About this task
In the listing below, which lines contain the string "strained"? Copy them all.

Exercise data
Relaxed structures: Cmcm Pd3Te2(110) on Fm-3m Cu(111)

2 cells of Pd3Te2(110) on 18 of Cu(111), with [001] along [10-1]; the film is strained by −1.2% and −5.0% in the plane and +4.4% along its normal. The learned potential PET-MAD placed the film on the substrate, for up to three pairs of terminations. DFT then relaxed up to 6 Å on each side of the interface, with the rest of the substrate held and the rest of the film rigid, and the same atoms of each slab alone.

The interface (108 Cu, 48 Pd and 32 Te atoms), relaxed in r2SCAN+rVV10:
188
Lattice="7.5718 0 0 0 13.1148 0 0 0 40.32" pbc="T T F"
Cu 1.262 0.724 7.083
Cu 3.786 0.724 7.083
Cu 6.31 0.724 7.083
Cu 0.001 2.909 7.083
Cu 2.524 2.909 7.083
Cu 5.048 2.909 7.083
Cu 1.262 5.095 7.083
Cu 3.786 5.095 7.083
Cu 6.31 5.095 7.083
Cu 0.001 7.281 7.083
Cu 2.524 7.281 7.083
Cu 5.048 7.281 7.083
Cu 1.262 9.467 7.083
Cu 3.786 9.467 7.083
Cu 6.31 9.467 7.083
Cu 0.001 11.653 7.083
Cu 2.524 11.653 7.083
Cu 5.048 11.653 7.083
Cu 0 1.452 9.11
Cu 2.524 1.452 9.11
Cu 5.048 1.452 9.11
Cu 1.262 3.638 9.11
Cu 3.786 3.638 9.11
Cu 6.31 3.638 9.11
Cu 0 5.823 9.11
Cu 2.524 5.823 9.11
Cu 5.048 5.823 9.11
Cu 1.262 8.009 9.11
Cu 3.786 8.009 9.11
Cu 6.31 8.009 9.11
Cu 0 10.195 9.11
Cu 2.524 10.195 9.11
Cu 5.048 10.195 9.11
Cu 1.262 12.381 9.11
Cu 3.786 12.381 9.11
Cu 6.31 12.381 9.11
Cu 0.005 0.002 11.143
Cu 2.529 0.002 11.143
Cu 5.053 0.002 11.143
Cu 1.267 2.188 11.143
Cu 3.791 2.188 11.143
Cu 6.315 2.188 11.143
Cu 0.005 4.374 11.143
Cu 2.529 4.374 11.143
Cu 5.053 4.374 11.143
Cu 1.267 6.559 11.143
Cu 3.791 6.559 11.143
Cu 6.315 6.559 11.143
Cu 0.005 8.745 11.143
Cu 2.529 8.745 11.143
Cu 5.053 8.745 11.143
Cu 1.267 10.931 11.143
Cu 3.791 10.931 11.143
Cu 6.315 10.931 11.143
Cu 1.289 0.726 13.196
Cu 3.794 0.735 13.208
Cu 6.327 0.738 13.179
Cu 0.029 2.912 13.185
Cu 2.538 2.899 13.219
Cu 5.073 2.912 13.185
Cu 1.272 5.08 13.2
Cu 3.797 5.084 13.179
Cu 6.33 5.098 13.181
Cu 0.004 7.274 13.191
Cu 2.514 7.273 13.188
Cu 5.04 7.279 13.181
Cu 1.257 9.454 13.2
Cu 3.767 9.462 13.18
Cu 6.299 9.462 13.174
Cu 2.52 11.639 13.182
Cu 7.568 11.646 13.174
Cu 5.037 11.656 13.158
Cu 0.047 1.46 15.227
Cu 3.842 3.598 15.246
Cu 6.379 3.638 15.228
Cu 2.549 5.798 15.218
Cu 5.082 5.803 15.205
Cu 3.75 7.995 15.229
Cu 6.307 7.985 15.221
Cu 5.009 10.199 15.192
Cu 7.536 10.164 15.225
Cu 1.24 12.353 15.203
Cu 3.747 12.374 15.216
Cu 6.269 12.373 15.178
Cu 5.071 1.455 15.262
Cu 1.298 3.605 15.306
Cu 0.044 5.805 15.264
Cu 1.259 7.989 15.287
Cu 2.491 10.164 15.273
Cu 2.543 1.447 15.354
Cu 7.491 13.103 17.147
Cu 6.395 2.225 17.242
Cu 2.664 4.337 17.229
Cu 5.154 4.299 17.239
Cu 3.872 6.499 17.213
Cu 4.989 8.779 17.165
Cu 6.255 10.918 17.225
Cu 4.941 13.073 17.24
Cu 1.387 6.522 17.328
Cu 6.366 6.488 17.267
Cu 7.562 8.682 17.315
Cu 1.144 10.894 17.265
Cu 3.735 10.919 17.264
Cu 2.383 13.022 17.302
Cu 3.807 2.161 17.448
Cu 0.141 4.396 17.388
Cu 2.5 8.758 17.437
Cu 1.319 2.177 17.562
Te 5.778 1.084 19.414
Te 5.61 8.005 19.416
Pd 2.398 10.882 19.432
Pd 5.069 11.55 19.448
Pd 5.04 5.406 19.46
Pd 2.902 7.081 19.49
Pd 7.328 10.16 19.464
Pd 0.511 12.865 19.542
Pd 3.192 0.507 19.574
Pd 6.939 3.507 19.635
Pd 2.012 4.416 19.586
Pd 0.154 6.428 19.561
Pd 4.183 2.967 20.575
Te 1.48 2.07 20.719
Te 1.417 8.663 20.83
Pd 4.016 9.39 20.961
Te 3.53 5.344 21.708
Te 3.567 11.898 21.803
Te 7.386 5.247 21.964
Te 7.38 11.83 21.991
Te 5.495 2.237 22.775
Pd 3.068 1.264 22.94
Te 5.536 8.69 22.92
Pd 0.316 1.15 23.142
Pd 0.359 7.666 23.148
Pd 3.117 7.707 23.179
Pd 5.454 6.141 23.617
Pd 5.438 12.786 23.615
Pd 1.753 5.317 23.861
Pd 1.75 11.916 23.854
Pd 4.109 3.84 24.389
Pd 6.881 3.809 24.396
Pd 4.109 10.397 24.389
Pd 6.881 10.367 24.396
Te 1.732 2.778 24.738
Te 1.732 9.335 24.738
Te 3.612 6.302 25.703
Te 7.398 6.304 25.702
Te 3.612 12.859 25.703
Te 7.398 12.862 25.702
Te 5.497 3.268 26.667
Te 5.497 9.825 26.667
Pd 0.347 2.235 27.01
Pd 3.118 2.201 27.015
Pd 0.347 8.793 27.01
Pd 3.118 8.758 27.015
Pd 5.517 0.736 27.516
Pd 5.517 7.293 27.516
Pd 1.707 6.43 27.768
Pd 1.707 12.988 27.768
Pd 4.114 4.97 28.251
Pd 6.893 4.96 28.253
Pd 4.114 11.527 28.251
Pd 6.893 11.518 28.253
Te 1.721 3.876 28.741
Te 1.721 10.434 28.741
Te 3.57 0.871 29.516
Te 7.441 0.879 29.519
Te 3.57 7.429 29.516
Te 7.441 7.436 29.519
Te 5.503 4.321 30.537
Te 5.503 10.879 30.537
Pd 5.503 1.739 31.246
Pd 0.335 3.332 31.166
Pd 3.099 3.331 31.158
Pd 5.503 8.296 31.246
Pd 0.335 9.89 31.166
Pd 3.099 9.889 31.158
Pd 1.716 0.927 31.732
Pd 1.716 7.485 31.732
Pd 4.075 5.974 32.019
Pd 6.934 5.971 32.015
Pd 4.075 12.531 32.019
Pd 6.934 12.528 32.015
Te 1.721 4.974 32.808
Te 1.721 11.532 32.808
Te 3.753 1.723 33.273
Te 7.246 1.72 33.274
Te 3.753 8.28 33.273
Te 7.246 8.278 33.274

The strained slab of Cmcm Pd3Te2(110) alone (48 Pd and 32 Te atoms), relaxed in r2SCAN+rVV10:
80
Lattice="7.5718 0 0 0 13.1148 0 0 0 28" pbc="T T F"
Te 5.498 1.247 6.752
Te 5.498 7.805 6.752
Pd 0.244 0.263 7.662
Pd 3.18 0.264 7.658
Pd 0.244 6.82 7.662
Pd 3.18 6.822 7.658
Pd 5.499 5.371 7.953
Pd 5.499 11.928 7.953
Pd 1.714 4.518 8.128
Pd 1.714 11.075 8.128
Pd 4.126 2.931 8.447
Pd 6.87 2.931 8.447
Pd 4.126 9.489 8.447
Pd 6.87 9.488 8.447
Te 1.712 1.983 8.843
Te 1.712 8.541 8.842
Te 3.611 5.277 9.806
Te 7.389 5.274 9.808
Te 3.611 11.835 9.806
Te 7.389 11.831 9.808
Te 5.501 2.234 10.709
Te 5.501 8.791 10.709
Pd 0.316 1.171 11.124
Pd 3.117 1.166 11.111
Pd 0.316 7.728 11.124
Pd 3.117 7.723 11.111
Pd 5.506 6.214 11.585
Pd 5.506 12.771 11.585
Pd 1.711 5.316 11.84
Pd 1.711 11.874 11.84
Pd 6.882 3.829 12.361
Pd 4.111 3.86 12.354
Pd 4.111 10.417 12.354
Pd 6.882 10.387 12.361
Te 1.733 2.798 12.703
Te 1.733 9.355 12.703
Te 3.614 6.322 13.668
Te 7.399 6.324 13.667
Te 3.614 12.879 13.668
Te 7.399 12.882 13.667
Te 5.498 3.288 14.632
Te 5.498 9.845 14.632
Pd 3.12 2.221 14.98
Pd 0.349 2.255 14.975
Pd 0.349 8.813 14.975
Pd 3.12 8.778 14.98
Pd 5.519 0.755 15.481
Pd 5.519 7.313 15.481
Pd 1.708 6.45 15.733
Pd 1.708 13.008 15.733
Pd 4.115 4.99 16.216
Pd 6.894 4.981 16.218
Pd 4.115 11.547 16.216
Pd 6.894 11.538 16.218
Te 1.723 3.896 16.706
Te 1.723 10.454 16.706
Te 3.571 0.891 17.481
Te 7.443 0.899 17.483
Te 3.571 7.449 17.481
Te 7.443 7.456 17.483
Te 5.505 4.341 18.502
Te 5.505 10.899 18.502
Pd 0.336 3.352 19.131
Pd 3.1 3.351 19.123
Pd 0.336 9.91 19.131
Pd 3.1 9.908 19.123
Pd 5.504 1.759 19.211
Pd 5.504 8.316 19.211
Pd 1.718 0.947 19.697
Pd 1.718 7.505 19.697
Pd 4.077 5.994 19.983
Pd 6.935 5.991 19.98
Pd 6.935 12.548 19.98
Pd 4.077 12.551 19.983
Te 1.722 4.994 20.773
Te 1.722 11.552 20.773
Te 3.755 1.743 21.238
Te 7.248 1.74 21.239
Te 3.755 8.3 21.238
Te 7.248 8.298 21.239

The interface (108 Cu, 48 Pd and 32 Te atoms), relaxed in r2SCAN+rVV10:
188
Lattice="7.5718 0 0 0 13.1148 0 0 0 40.32" pbc="T T F"
Cu 1.262 0.724 6.755
Cu 3.786 0.724 6.755
Cu 6.31 0.724 6.755
Cu 0.001 2.909 6.755
Cu 2.524 2.909 6.755
Cu 5.048 2.909 6.755
Cu 1.262 5.095 6.755
Cu 3.786 5.095 6.755
Cu 6.31 5.095 6.755
Cu 0.001 7.281 6.755
Cu 2.524 7.281 6.755
Cu 5.048 7.281 6.755
Cu 1.262 9.467 6.755
Cu 3.786 9.467 6.755
Cu 6.31 9.467 6.755
Cu 0.001 11.653 6.755
Cu 2.524 11.653 6.755
Cu 5.048 11.653 6.755
Cu 0 1.452 8.782
Cu 2.524 1.452 8.782
Cu 5.048 1.452 8.782
Cu 1.262 3.638 8.782
Cu 3.786 3.638 8.782
Cu 6.31 3.638 8.782
Cu 0 5.823 8.782
Cu 2.524 5.823 8.782
Cu 5.048 5.823 8.782
Cu 1.262 8.009 8.782
Cu 3.786 8.009 8.782
Cu 6.31 8.009 8.782
Cu 0 10.195 8.782
Cu 2.524 10.195 8.782
Cu 5.048 10.195 8.782
Cu 1.262 12.381 8.782
Cu 3.786 12.381 8.782
Cu 6.31 12.381 8.782
Cu 0.005 0.002 10.815
Cu 2.529 0.002 10.815
Cu 5.053 0.002 10.815
Cu 1.267 2.188 10.815
Cu 3.791 2.188 10.815
Cu 6.315 2.188 10.815
Cu 0.005 4.374 10.815
Cu 2.529 4.374 10.815
Cu 5.053 4.374 10.815
Cu 1.267 6.559 10.815
Cu 3.791 6.559 10.815
Cu 6.315 6.559 10.815
Cu 0.005 8.745 10.815
Cu 2.529 8.745 10.815
Cu 5.053 8.745 10.815
Cu 1.267 10.931 10.815
Cu 3.791 10.931 10.815
Cu 6.315 10.931 10.815
Cu 6.308 0.725 12.842
Cu 7.57 2.921 12.846
Cu 1.264 5.095 12.835
Cu 6.301 5.091 12.845
Cu 0.004 7.293 12.843
Cu 1.276 9.478 12.849
Cu 0.006 11.663 12.839
Cu 1.271 0.727 12.854
Cu 3.782 0.703 12.882
Cu 2.533 2.895 12.872
Cu 5.045 2.904 12.868
Cu 3.782 5.075 12.854
Cu 2.536 7.283 12.859
Cu 5.045 7.272 12.865
Cu 3.794 9.459 12.88
Cu 6.31 9.475 12.861
Cu 2.54 11.643 12.871
Cu 5.04 11.645 12.883
Cu 7.553 5.806 14.846
Cu 5.034 1.423 14.905
Cu 7.57 1.456 14.859
Cu 1.267 3.633 14.889
Cu 6.298 3.63 14.917
Cu 2.522 5.799 14.879
Cu 5.013 5.775 14.901
Cu 1.28 8.028 14.881
Cu 6.297 8.004 14.892
Cu 0.015 10.209 14.874
Cu 1.298 12.372 14.892
Cu 6.316 12.373 14.875
Cu 2.535 1.415 14.956
Cu 3.791 3.591 14.96
Cu 3.795 7.995 14.954
Cu 2.554 10.164 14.951
Cu 5.041 10.171 14.972
Cu 3.772 12.333 15.012
Cu 1.212 6.546 16.815
Cu 6.24 6.482 16.843
Cu 0.071 13.084 16.838
Cu 1.255 2.174 16.9
Cu 6.285 2.163 16.897
Cu 7.569 4.347 16.925
Cu 2.566 4.363 16.946
Cu 3.756 6.549 16.945
Cu 0.006 8.785 16.864
Cu 1.294 10.938 16.898
Cu 6.326 10.942 16.912
Cu 5.081 13.065 16.931
Cu 3.772 2.116 17.064
Cu 5.052 4.309 17.086
Cu 2.549 8.718 17.07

Your response
2 cells of Pd3Te2(110) on 18 of Cu(111), with [001] along [10-1]; the film is strained by −1.2% and −5.0% in the plane and +4.4% along its normal. The learned potential PET-MAD placed the film on the substrate, for up to three pairs of terminations. DFT then relaxed up to 6 Å on each side of the interface, with the rest of the substrate held and the rest of the film rigid, and the same atoms of each slab alone.
The strained slab of Cmcm Pd3Te2(110) alone (48 Pd and 32 Te atoms), relaxed in r2SCAN+rVV10:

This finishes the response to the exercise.